The problem: Please give back, word for word, each line from the start of the entries through the one in which "α-aluminum oxide, Co" is found.

Provided data:
t-phase ZrO<sub>2</sub> (P42/nmc) doped with 12.5% Al (cation-site basis) and 6.25% F (anion-site basis), σ = 0, single SQS configuration, Zr<sub>28</sub>Al<sub>4</sub>O<sub>60</sub>F<sub>4</sub> / DFT-PBEsol (remark: the same calculation in r2SCAN+rVV10 missed its lab check; the tetragonal cell is distorted, and is tetragonal only on average) / ⟨ε^S⟩, static relative permittivity: 39.2 / lowest principal clamped static permittivity ε^S: 19.7 / intermediate principal value of the clamped static dielectric tensor: 43.9 / largest eigenvalue of the static dielectric tensor at fixed strain: 54.0
α-aluminum oxide, Co at the Al position, charge q = 0, n<sub>def</sub> = 1×10²⁰ cm⁻³ / PBEsol (partly with r2SCAN force constants) + T-matrix and Boltzmann transport (remark: the same calculation in r2SCAN missed its lab check) / average inverse relaxation time for phonon-defect scattering at 2 THz (force-constant change ΔK only): 0.065 ns⁻¹ / average inverse relaxation time for phonon-defect scattering at 3 THz (force-constant change ΔK only): 0.35 ns⁻¹ / average inverse relaxation time for phonon-defect scattering at 4 THz (force-constant change ΔK only): 1.2 ns⁻¹ / average inverse relaxation time for phonon-defect scattering at 6 THz (force-constant change ΔK only): 6.8 ns⁻¹ / average inverse relaxation time for phonon-defect scattering at 8 THz (force-constant change ΔK only): 18 ns⁻¹ / average inverse relaxation time for phonon-defect scattering at 12 THz (force-constant change ΔK only): 44 ns⁻¹
monoclinic hafnia (P2<sub>1</sub>/c), As at the Hf position, -1 charge state, 1 × 10²⁰ defects per cm³, at 300 K within the relaxation time approximation, excluding scattering by free carriers / HSE06 (partly with r2SCAN force constants) + T-matrix and Boltzmann transport (remark: the same calculation in r2SCAN missed its lab check on dopants that give free carriers; the defect's scattering is probably a little low; the host's anharmonic force constants fit less well than usual) / phonon frequency at 50% thermal conductivity accumulation: 2.2 THz / phonon MFP Λ at κ<sub>cum</sub>/κ<sub>L</sub> = 50%: 41 nm
ZrSiO4 (I41/amd), vacancy of Zr, charge -3, spin 1/2, about Cs symmetry, nucleus: Si with 4 O at 1.58 to 1.66 Å, 3.24 Å from the atom with the most spin / PBEsol on HSE06 geometries (remark: this charge is never the stable one; the state is in doubt; the isotropic part lacks core polarization) / isotropic hyperfine constant a(²⁹Si): 4.28 MHz / anisotropic part b of the silicon-29 hyperfine interaction (where A∥ = a + 2b): -0.17 MHz
reaction Co(SiH<sub>3</sub>)(CO)(g) + e⁻ → Co(CO)(g) + SiH<sub>3</sub>⁻(g) / B2GP-PLYP-D3(BJ)//ωB97X-D3(BJ) (remark: not checked against measurements) / thermodynamic threshold (T = 0 K): 1.67 eV
β-silicon nitride, interstitial Be atom, at the global minimum of its migration energy profile / DFT-PBEsol (remark: a rival form or path lies close; not checked against measurements) / algebraically smallest eigenvalue of P<sub>ij</sub>, the elastic dipole tensor, in the +2 charge state with E<sub>F</sub> at the valence-band edge (positive if the crystal expands): 2.8 eV / intermediate principal value of the elastic dipole tensor (positive = expansive) for charge state +2, Fermi level at the VBM: 9.1 eV / largest elastic dipole eigenvalue at charge +2, Fermi energy at the valence-band maximum (positive if the lattice expands): 9.7 eV
W (tungsten) (Im-3m), free-standing 0.67 nm thick (110) film, slab of 3 atomic layers, ordered N adlayer (7 atoms/nm²) on the top surface / DFT-r2SCAN / relaxed d_1,2 (top layer = 1): 2.244 Å / relaxed d_2,3 (top layer = 1): 2.167 Å
Cu(111) (clean surface), reaction HfI4 → HfI3* + I* at a full inhibitor layer of 3-hexyne (bound by hexyne → C6H9* + ½ H2; 2.7 per nm²), less one molecule per cell,, cell footprint 1.48 nm² / optB88-vdW//r2SCAN+rVV10 (remark: not checked against measurements; the inhibitors move aside, over an unknown barrier) / apparent activation energy relative to the separated reactants: -2.16 eV / E<sub>a</sub> from the adsorbed state: 0.05 eV / inhibitor-induced shift in transition-state energy (inhibited minus uninhibited surface, each at its best site): -0.20 eV / reaction energy to the adsorbed products, relative to the separated reactants: -2.48 eV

Response box:
t-phase ZrO<sub>2</sub> (P42/nmc) doped with 12.5% Al (cation-site basis) and 6.25% F (anion-site basis), σ = 0, single SQS configuration, Zr<sub>28</sub>Al<sub>4</sub>O<sub>60</sub>F<sub>4</sub> / DFT-PBEsol (remark: the same calculation in r2SCAN+rVV10 missed its lab check; the tetragonal cell is distorted, and is tetragonal only on average) / ⟨ε^S⟩, static relative permittivity: 39.2 / lowest principal clamped static permittivity ε^S: 19.7 / intermediate principal value of the clamped static dielectric tensor: 43.9 / largest eigenvalue of the static dielectric tensor at fixed strain: 54.0
α-aluminum oxide, Co at the Al position, charge q = 0, n<sub>def</sub> = 1×10²⁰ cm⁻³ / PBEsol (partly with r2SCAN force constants) + T-matrix and Boltzmann transport (remark: the same calculation in r2SCAN missed its lab check) / average inverse relaxation time for phonon-defect scattering at 2 THz (force-constant change ΔK only): 0.065 ns⁻¹ / average inverse relaxation time for phonon-defect scattering at 3 THz (force-constant change ΔK only): 0.35 ns⁻¹ / average inverse relaxation time for phonon-defect scattering at 4 THz (force-constant change ΔK only): 1.2 ns⁻¹ / average inverse relaxation time for phonon-defect scattering at 6 THz (force-constant change ΔK only): 6.8 ns⁻¹ / average inverse relaxation time for phonon-defect scattering at 8 THz (force-constant change ΔK only): 18 ns⁻¹ / average inverse relaxation time for phonon-defect scattering at 12 THz (force-constant change ΔK only): 44 ns⁻¹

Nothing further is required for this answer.